== Work task ==
Check every line of the entries that follow, and copy the ones containing "hybrid".

== Material provided ==
/---

Learned estimates of DFT results for possibly hypothetical materials:

compound & space group & method & predicted energy band gap [eV] \\
\hline
ZrC & Ima2 & ML-hybrid DFT (HSE06) & 0.00 \\
AuYSe$_2$ & I-42d & ML-hybrid DFT (HSE06) & 1.55 \\
TaTiSbO$_6$ & P-31c & ML-hybrid DFT (HSE06) & 2.13 \\
Sc2Hf2O5S2 & I4/mmm & ML-DD-r2SCANH with spin-orbit coupling & 3.73 \\
Co$_6$Cr$_5$Ta$_6$Se$_{25}$ & P3m1 & ML-hybrid DFT (HSE06) & 0.00 \\
TaCuTl$_2$S$_4$ & Fddd & ML-QSGW & 3.32 \\
Sn$_3$Zr$_2$SrO$_9$ & P-3 & ML-hybrid DFT (HSE06) & 3.17 \\
InHSe & C2/m & ML-hybrid DFT (HSE06) & 2.20 \\
TaLa$_2$S$_6$ & P2$_1$/c & ML-HSEsol & 0.00 \\
Ni$_3$Mg$_2$F$_{10}$ & C2/m & ML-hybrid DFT (HSE06) & 6.19 \\
Zn$_4$Be$_2$Hf$_3$O$_{12}$ & R3 & ML-hybrid DFT (HSE06) & 4.98 \\
TiSc$_3$Ag$_3$S$_8$ & R-3m & ML-GW (G0W0 from r2SCAN) & 1.65 \\
Zr$_2$ZnBa$_3$O$_8$ & P-3m1 & ML-hybrid DFT (HSE06) & 5.31 \\
Hg$_4$LiSb$_3$O$_{12}$ & Im-3m & ML-GW (G0W0 from r2SCAN) & 1.82 \\
Sb$_2$SiSe$_5$ & Cmc2$_1$ & ML-hybrid DFT (HSE06) & 1.40 \\
VZrNaKS$_4$O$_{16}$ & R-3 & ML-hybrid DFT (HSE06) & 3.10 \\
{"compound": "LaAlO3(11−20)/Ga(010) interface", "method": "ML-r2SCAN+rVV10", "remark": "this method failed a lab check", "separation work [J/m^2]": 1.04}
{"compound": "Zr-ended Zr2SnC(0001)/Al(111) interface", "method": "ML-r2SCAN+rVV10", "remark": "this method failed a lab check", "separation work [J/m^2]": 3.48}
{"compound": "Ti-ended Ti2SnC(0001)/Au(001) interface", "method": "ML-r2SCAN+rVV10", "remark": "this method failed a lab check", "separation work [J/m^2]": 4.49}
{"compound": "BaO-ended BaTiO3(001)/Pt(001) interface", "method": "ML-r2SCAN+rVV10", "remark": "this method failed a lab check", "separation work [J/m^2]": 1.04}
{"compound": "Bi2O3(−101)/Re(0001) interface", "method": "ML-r2SCAN+rVV10", "remark": "this method failed a lab check", "separation work [J/m^2]": 1.43}
{"compound": "Sb(0001) on Sn-ended Zr2SnC(0001) (211 MAX structure)", "method": "ML-r2SCAN+rVV10", "remark": "this method failed a lab check", "separation work [J/m^2]": 0.79}
{"compound": "CaO(001)/CuAu(101) interface", "method": "ML-r2SCAN+rVV10", "remark": "this method failed a lab check", "separation work [J/m^2]": 0.86}
{"compound": "ReO3(110)/AgMg(110) interface", "method": "ML-r2SCAN+rVV10", "remark": "this method failed a lab check", "separation work [J/m^2]": 1.84}
{"compound": "Au(111) on Al-ended Ti2AlN(0001) (211 MAX structure)", "method": "ML-r2SCAN+rVV10", "remark": "this method failed a lab check", "separation work [J/m^2]": 3.09}
{"compound": "CuZn(110) on RuB2(210) (ruthenium diboride structure)", "method": "ML-r2SCAN+rVV10", "remark": "this method failed a lab check", "separation work [J/m^2]": 2.90}
{"compound": "PtSi(210)/Ag(111) interface", "method": "ML-r2SCAN+rVV10", "remark": "this method failed a lab check", "separation work [J/m^2]": 2.12}
{"compound": "W(110) on In2O3(110) (bixbyite structure)", "method": "ML-r2SCAN+rVV10", "remark": "this method failed a lab check", "separation work [J/m^2]": 2.63}
{"compound": "CdF2(111)/La(111) interface", "method": "ML-r2SCAN+rVV10", "remark": "this method failed a lab check", "separation work [J/m^2]": 2.18}
{"compound": "Ni(111) on MoB(110) (α-MoB structure)", "method": "ML-r2SCAN+rVV10", "remark": "this method failed a lab check", "separation work [J/m^2]": 4.26}
{"compound": "Ti2N(101)/Sn(100) interface", "method": "ML-r2SCAN+rVV10", "remark": "this method failed a lab check", "separation work [J/m^2]": 2.40}
{"compound": "Ir(001) on LaAlO3(10−14) (rhombohedral perovskite structure)", "method": "ML-r2SCAN+rVV10", "remark": "this method failed a lab check", "separation work [J/m^2]": 1.76}
{"compound": "W-ended WC(0001)/Os(0001) interface", "method": "ML-r2SCAN+rVV10", "remark": "this method failed a lab check", "separation work [J/m^2]": 6.24}
{"compound": "Bi(0001) on BaO(001) (rock salt structure)", "method": "ML-r2SCAN+rVV10", "remark": "this method failed a lab check", "separation work [J/m^2]": 0.40}
{"compound": "Ta(110) on Si2N2O(010) (sinoite structure)", "method": "ML-r2SCAN+rVV10", "remark": "this method failed a lab check", "separation work [J/m^2]": 3.12}
{"compound": "Cu(111) on In2O3(110) (bixbyite structure)", "method": "ML-r2SCAN+rVV10", "remark": "this method failed a lab check", "separation work [J/m^2]": 1.58}
{"compound": "La2SiO5(100)/Sn(100) interface", "method": "ML-r2SCAN+rVV10", "remark": "this method failed a lab check", "separation work [J/m^2]": 0.70}
{"compound": "MoSi-ended Mo5Si3(110)/Sr(001) interface", "method": "ML-r2SCAN+rVV10", "remark": "this method failed a lab check", "separation work [J/m^2]": 1.92}
{"compound": "Li-ended LiAlO2(101)/Sr(111) interface", "method": "ML-r2SCAN+rVV10", "remark": "this method failed a lab check", "separation work [J/m^2]": 0.76}
{"compound": "CdF2(111)/Pb(111) interface", "method": "ML-r2SCAN+rVV10", "remark": "this method failed a lab check", "separation work [J/m^2]": 0.47}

\---

== Exercise response ==
ZrC & Ima2 & ML-hybrid DFT (HSE06) & 0.00 \\
AuYSe$_2$ & I-42d & ML-hybrid DFT (HSE06) & 1.55 \\
TaTiSbO$_6$ & P-31c & ML-hybrid DFT (HSE06) & 2.13 \\
Co$_6$Cr$_5$Ta$_6$Se$_{25}$ & P3m1 & ML-hybrid DFT (HSE06) & 0.00 \\
Sn$_3$Zr$_2$SrO$_9$ & P-3 & ML-hybrid DFT (HSE06) & 3.17 \\
InHSe & C2/m & ML-hybrid DFT (HSE06) & 2.20 \\
Ni$_3$Mg$_2$F$_{10}$ & C2/m & ML-hybrid DFT (HSE06) & 6.19 \\
Zn$_4$Be$_2$Hf$_3$O$_{12}$ & R3 & ML-hybrid DFT (HSE06) & 4.98 \\
Zr$_2$ZnBa$_3$O$_8$ & P-3m1 & ML-hybrid DFT (HSE06) & 5.31 \\
Sb$_2$SiSe$_5$ & Cmc2$_1$ & ML-hybrid DFT (HSE06) & 1.40 \\
VZrNaKS$_4$O$_{16}$ & R-3 & ML-hybrid DFT (HSE06) & 3.10 \\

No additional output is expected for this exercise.